Assigned task
Please give an exact transcription of the lines below, from the one that contains "N -9.996 18.759 6.628" to the very last, with no other lines.

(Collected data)
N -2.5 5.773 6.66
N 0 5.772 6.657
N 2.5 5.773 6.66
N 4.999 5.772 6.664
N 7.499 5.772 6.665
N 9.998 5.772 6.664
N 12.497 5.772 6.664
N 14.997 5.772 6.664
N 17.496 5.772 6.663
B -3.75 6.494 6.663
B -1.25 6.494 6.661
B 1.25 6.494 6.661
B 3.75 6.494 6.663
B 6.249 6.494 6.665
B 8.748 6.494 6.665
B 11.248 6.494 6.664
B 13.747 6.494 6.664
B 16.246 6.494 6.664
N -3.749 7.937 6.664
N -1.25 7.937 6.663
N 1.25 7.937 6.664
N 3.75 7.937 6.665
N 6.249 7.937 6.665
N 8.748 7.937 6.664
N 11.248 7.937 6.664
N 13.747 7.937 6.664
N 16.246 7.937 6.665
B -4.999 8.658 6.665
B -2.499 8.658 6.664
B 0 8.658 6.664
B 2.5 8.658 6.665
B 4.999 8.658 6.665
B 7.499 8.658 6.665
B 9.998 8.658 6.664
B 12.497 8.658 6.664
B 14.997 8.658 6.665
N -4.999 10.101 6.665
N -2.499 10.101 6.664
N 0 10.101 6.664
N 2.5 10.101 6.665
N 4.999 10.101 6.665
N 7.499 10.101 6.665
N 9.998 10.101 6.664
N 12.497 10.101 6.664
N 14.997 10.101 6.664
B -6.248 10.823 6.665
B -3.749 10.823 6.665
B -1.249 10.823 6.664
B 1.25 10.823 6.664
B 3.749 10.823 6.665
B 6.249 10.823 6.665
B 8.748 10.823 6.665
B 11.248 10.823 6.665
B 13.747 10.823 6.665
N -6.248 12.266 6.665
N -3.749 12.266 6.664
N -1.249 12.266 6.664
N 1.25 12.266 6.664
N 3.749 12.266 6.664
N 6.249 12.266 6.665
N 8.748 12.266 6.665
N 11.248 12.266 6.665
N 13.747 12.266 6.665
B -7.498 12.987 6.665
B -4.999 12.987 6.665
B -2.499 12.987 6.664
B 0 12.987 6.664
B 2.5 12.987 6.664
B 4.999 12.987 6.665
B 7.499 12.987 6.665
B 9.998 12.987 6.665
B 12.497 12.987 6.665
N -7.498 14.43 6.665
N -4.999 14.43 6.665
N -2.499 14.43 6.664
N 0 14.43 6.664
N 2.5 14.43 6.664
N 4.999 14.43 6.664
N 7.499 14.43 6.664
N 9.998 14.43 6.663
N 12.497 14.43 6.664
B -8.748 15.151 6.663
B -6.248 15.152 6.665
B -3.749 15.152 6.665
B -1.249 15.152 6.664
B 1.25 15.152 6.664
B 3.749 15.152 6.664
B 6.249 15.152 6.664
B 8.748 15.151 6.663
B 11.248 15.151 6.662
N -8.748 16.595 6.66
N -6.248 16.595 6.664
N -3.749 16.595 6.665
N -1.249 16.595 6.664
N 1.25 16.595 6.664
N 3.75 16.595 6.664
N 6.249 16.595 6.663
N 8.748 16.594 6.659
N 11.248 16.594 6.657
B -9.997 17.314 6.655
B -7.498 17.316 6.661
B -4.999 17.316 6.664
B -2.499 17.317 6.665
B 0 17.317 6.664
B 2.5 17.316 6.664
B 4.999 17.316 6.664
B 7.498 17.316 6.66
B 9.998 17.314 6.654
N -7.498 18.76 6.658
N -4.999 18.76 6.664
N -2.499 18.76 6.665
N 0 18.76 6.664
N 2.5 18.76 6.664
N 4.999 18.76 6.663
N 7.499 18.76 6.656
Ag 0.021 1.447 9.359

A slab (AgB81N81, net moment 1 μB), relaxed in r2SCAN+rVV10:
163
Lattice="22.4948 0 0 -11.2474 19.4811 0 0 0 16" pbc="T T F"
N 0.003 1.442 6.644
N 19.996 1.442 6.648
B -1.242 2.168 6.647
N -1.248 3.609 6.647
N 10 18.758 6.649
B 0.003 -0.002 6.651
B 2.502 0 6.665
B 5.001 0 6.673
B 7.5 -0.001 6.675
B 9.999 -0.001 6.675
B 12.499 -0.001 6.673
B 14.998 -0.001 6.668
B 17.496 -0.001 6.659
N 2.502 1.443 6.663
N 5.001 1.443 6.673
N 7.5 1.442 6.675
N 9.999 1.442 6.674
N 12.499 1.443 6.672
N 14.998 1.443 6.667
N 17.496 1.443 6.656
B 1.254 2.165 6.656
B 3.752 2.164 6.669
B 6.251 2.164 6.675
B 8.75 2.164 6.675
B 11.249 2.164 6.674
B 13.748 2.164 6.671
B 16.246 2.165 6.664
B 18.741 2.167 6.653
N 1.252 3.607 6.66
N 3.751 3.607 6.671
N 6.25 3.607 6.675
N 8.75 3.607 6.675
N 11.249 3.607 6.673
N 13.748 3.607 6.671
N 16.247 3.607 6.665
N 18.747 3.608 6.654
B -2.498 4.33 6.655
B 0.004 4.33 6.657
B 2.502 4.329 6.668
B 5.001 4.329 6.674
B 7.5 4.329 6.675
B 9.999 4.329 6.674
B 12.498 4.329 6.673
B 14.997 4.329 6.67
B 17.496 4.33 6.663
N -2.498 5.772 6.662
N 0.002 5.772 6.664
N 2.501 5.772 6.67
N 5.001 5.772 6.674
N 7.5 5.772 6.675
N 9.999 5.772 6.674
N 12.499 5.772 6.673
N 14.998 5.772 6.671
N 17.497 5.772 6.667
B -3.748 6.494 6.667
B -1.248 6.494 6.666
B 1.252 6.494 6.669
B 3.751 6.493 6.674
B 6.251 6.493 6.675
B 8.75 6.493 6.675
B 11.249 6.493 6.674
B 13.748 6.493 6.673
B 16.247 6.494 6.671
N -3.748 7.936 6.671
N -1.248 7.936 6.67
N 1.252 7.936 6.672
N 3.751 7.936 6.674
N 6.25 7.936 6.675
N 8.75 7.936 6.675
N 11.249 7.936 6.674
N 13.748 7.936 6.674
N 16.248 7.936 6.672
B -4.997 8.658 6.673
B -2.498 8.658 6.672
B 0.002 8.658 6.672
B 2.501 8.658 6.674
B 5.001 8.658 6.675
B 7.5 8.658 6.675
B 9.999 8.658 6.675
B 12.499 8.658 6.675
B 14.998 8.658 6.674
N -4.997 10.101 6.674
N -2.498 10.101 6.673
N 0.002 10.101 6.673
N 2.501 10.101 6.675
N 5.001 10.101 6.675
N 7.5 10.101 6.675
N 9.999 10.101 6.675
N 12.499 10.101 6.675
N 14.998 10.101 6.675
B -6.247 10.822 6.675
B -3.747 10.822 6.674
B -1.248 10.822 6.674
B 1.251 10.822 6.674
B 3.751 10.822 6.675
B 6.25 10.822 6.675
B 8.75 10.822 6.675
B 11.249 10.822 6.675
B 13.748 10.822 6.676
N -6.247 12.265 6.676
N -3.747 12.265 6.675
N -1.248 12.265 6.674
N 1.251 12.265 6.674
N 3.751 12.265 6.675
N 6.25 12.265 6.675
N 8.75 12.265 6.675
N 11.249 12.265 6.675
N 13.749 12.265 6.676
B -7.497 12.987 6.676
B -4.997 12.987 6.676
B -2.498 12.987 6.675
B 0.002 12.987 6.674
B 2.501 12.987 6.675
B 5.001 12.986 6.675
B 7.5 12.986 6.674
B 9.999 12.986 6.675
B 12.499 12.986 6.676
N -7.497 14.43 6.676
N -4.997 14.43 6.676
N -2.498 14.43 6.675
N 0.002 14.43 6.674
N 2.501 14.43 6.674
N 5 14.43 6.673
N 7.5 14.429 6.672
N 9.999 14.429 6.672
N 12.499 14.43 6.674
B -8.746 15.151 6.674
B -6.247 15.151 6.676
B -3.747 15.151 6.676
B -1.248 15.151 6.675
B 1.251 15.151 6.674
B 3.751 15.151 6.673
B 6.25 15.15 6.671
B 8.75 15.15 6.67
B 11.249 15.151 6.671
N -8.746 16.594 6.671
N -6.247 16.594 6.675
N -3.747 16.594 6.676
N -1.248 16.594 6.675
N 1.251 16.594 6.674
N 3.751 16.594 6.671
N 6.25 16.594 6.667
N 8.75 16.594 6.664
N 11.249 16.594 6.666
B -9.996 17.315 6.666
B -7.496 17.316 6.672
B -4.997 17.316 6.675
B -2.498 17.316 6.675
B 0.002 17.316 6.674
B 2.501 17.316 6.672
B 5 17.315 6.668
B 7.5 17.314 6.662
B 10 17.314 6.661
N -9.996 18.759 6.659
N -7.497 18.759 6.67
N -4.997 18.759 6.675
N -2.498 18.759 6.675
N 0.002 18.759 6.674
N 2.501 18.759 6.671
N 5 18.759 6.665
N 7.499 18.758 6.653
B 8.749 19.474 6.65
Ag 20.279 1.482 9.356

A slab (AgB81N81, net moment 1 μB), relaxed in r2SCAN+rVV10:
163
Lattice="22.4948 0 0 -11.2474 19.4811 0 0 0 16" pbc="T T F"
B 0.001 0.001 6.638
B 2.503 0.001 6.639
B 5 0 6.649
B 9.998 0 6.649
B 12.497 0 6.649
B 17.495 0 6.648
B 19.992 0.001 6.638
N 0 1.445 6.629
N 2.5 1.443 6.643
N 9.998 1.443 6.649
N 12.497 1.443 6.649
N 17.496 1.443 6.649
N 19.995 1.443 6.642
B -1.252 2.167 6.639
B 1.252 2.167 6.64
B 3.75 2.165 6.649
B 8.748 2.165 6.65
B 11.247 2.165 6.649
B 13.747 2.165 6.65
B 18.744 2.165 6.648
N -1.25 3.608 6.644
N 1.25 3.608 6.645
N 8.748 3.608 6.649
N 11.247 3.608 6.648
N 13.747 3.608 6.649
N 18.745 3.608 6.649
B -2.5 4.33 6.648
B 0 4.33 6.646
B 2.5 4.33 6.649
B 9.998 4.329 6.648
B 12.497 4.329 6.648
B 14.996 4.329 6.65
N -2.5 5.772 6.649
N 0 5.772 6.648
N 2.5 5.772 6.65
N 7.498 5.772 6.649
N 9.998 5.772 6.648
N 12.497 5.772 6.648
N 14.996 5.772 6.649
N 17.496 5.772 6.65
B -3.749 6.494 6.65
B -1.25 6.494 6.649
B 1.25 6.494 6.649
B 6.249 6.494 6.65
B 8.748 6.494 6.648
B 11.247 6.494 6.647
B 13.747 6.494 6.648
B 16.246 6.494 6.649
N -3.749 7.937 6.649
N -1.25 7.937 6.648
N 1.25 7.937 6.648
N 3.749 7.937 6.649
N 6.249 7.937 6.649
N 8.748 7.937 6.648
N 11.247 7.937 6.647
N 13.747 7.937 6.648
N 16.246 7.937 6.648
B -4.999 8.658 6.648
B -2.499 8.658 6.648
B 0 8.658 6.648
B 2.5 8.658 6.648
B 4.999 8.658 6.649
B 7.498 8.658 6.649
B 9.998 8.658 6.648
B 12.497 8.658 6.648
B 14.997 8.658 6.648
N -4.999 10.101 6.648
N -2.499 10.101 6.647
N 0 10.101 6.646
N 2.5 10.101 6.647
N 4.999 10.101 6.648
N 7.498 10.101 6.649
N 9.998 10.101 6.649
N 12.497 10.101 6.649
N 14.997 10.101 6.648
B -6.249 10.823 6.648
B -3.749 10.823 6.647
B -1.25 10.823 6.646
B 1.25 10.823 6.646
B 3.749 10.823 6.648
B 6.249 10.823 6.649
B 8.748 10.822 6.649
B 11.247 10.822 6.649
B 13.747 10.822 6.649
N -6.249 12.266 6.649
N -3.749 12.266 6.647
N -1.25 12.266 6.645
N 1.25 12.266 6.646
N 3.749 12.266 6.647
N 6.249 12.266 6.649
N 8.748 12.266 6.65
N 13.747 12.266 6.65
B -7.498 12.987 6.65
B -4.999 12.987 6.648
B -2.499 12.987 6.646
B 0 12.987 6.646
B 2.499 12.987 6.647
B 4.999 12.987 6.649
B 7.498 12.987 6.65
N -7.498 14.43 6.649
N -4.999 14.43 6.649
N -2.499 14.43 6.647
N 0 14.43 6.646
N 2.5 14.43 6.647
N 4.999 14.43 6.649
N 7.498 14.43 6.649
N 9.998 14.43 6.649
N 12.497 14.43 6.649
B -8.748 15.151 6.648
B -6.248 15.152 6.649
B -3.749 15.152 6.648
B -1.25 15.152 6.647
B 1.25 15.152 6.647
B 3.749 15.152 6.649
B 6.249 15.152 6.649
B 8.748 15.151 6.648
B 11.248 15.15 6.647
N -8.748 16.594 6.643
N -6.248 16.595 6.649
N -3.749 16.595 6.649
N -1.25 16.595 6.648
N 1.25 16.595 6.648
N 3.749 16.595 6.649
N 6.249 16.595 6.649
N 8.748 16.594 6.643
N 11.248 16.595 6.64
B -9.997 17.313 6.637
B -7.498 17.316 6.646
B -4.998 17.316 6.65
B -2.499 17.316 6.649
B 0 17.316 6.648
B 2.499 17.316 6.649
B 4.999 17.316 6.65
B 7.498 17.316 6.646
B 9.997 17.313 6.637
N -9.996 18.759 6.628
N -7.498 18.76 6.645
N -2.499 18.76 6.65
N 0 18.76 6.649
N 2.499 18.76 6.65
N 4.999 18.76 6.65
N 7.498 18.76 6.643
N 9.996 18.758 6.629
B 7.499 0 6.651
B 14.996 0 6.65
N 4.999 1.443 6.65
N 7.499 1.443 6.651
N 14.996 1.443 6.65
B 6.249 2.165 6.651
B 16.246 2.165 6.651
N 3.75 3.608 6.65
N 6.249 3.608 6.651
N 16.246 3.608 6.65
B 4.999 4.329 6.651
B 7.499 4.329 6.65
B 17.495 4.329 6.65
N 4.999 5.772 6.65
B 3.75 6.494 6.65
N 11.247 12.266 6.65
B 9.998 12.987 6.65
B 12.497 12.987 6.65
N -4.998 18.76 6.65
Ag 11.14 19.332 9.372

Output for this task
N -9.996 18.759 6.628
N -7.498 18.76 6.645
N -2.499 18.76 6.65
N 0 18.76 6.649
N 2.499 18.76 6.65
N 4.999 18.76 6.65
N 7.498 18.76 6.643
N 9.996 18.758 6.629
B 7.499 0 6.651
B 14.996 0 6.65
N 4.999 1.443 6.65
N 7.499 1.443 6.651
N 14.996 1.443 6.65
B 6.249 2.165 6.651
B 16.246 2.165 6.651
N 3.75 3.608 6.65
N 6.249 3.608 6.651
N 16.246 3.608 6.65
B 4.999 4.329 6.651
B 7.499 4.329 6.65
B 17.495 4.329 6.65
N 4.999 5.772 6.65
B 3.75 6.494 6.65
N 11.247 12.266 6.65
B 9.998 12.987 6.65
B 12.497 12.987 6.65
N -4.998 18.76 6.65
Ag 11.14 19.332 9.372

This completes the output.